Please find every line in the entries below that contains the string "phases", and copy it.
-- Provided material follows --
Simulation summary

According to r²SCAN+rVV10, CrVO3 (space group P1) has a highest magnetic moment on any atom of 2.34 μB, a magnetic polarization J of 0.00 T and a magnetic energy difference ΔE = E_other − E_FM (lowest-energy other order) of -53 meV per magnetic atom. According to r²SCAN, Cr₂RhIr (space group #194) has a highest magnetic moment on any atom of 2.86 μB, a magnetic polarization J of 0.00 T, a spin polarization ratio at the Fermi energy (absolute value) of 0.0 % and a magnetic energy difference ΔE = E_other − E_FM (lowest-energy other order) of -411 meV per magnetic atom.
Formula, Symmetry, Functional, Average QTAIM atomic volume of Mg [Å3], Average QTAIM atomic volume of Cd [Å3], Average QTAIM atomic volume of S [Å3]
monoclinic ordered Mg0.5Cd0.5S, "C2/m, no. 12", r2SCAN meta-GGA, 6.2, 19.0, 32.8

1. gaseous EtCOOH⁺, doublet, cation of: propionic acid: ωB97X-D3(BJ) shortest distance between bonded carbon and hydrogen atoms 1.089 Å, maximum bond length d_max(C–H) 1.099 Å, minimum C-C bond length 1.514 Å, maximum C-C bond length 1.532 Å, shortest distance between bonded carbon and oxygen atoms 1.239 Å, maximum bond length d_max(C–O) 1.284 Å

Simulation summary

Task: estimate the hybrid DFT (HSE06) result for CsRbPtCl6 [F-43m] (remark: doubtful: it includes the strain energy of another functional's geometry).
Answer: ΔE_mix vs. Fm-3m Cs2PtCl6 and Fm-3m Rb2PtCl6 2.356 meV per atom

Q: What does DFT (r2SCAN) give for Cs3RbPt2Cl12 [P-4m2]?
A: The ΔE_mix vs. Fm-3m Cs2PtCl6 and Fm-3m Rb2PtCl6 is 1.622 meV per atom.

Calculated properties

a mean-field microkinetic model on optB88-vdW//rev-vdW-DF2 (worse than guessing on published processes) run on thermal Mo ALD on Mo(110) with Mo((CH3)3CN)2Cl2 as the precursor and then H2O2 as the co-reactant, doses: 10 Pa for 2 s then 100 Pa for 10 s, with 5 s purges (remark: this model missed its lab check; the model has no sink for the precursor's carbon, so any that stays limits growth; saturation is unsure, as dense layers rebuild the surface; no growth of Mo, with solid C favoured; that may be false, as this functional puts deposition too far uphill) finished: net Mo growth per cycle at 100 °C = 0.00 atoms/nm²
-- Provided material concluded --
-- Provided material follows --
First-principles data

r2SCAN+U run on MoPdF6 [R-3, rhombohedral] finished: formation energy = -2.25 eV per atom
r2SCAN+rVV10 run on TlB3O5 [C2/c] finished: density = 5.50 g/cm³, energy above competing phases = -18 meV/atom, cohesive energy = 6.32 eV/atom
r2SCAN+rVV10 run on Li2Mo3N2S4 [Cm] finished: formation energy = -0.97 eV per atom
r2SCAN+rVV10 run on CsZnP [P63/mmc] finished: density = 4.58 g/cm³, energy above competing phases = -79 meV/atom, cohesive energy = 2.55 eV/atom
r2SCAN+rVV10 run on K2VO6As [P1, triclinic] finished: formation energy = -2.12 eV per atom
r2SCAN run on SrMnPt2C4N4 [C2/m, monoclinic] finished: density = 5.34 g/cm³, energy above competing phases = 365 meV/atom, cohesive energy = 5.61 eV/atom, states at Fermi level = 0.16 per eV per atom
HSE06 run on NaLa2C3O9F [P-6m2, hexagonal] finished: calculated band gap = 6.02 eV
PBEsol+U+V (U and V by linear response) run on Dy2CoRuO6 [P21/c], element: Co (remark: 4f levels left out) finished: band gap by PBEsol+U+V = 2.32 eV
-- Provided material concluded --
» Response below:
r2SCAN+rVV10 run on TlB3O5 [C2/c] finished: density = 5.50 g/cm³, energy above competing phases = -18 meV/atom, cohesive energy = 6.32 eV/atom
r2SCAN+rVV10 run on CsZnP [P63/mmc] finished: density = 4.58 g/cm³, energy above competing phases = -79 meV/atom, cohesive energy = 2.55 eV/atom
r2SCAN run on SrMnPt2C4N4 [C2/m, monoclinic] finished: density = 5.34 g/cm³, energy above competing phases = 365 meV/atom, cohesive energy = 5.61 eV/atom, states at Fermi level = 0.16 per eV per atom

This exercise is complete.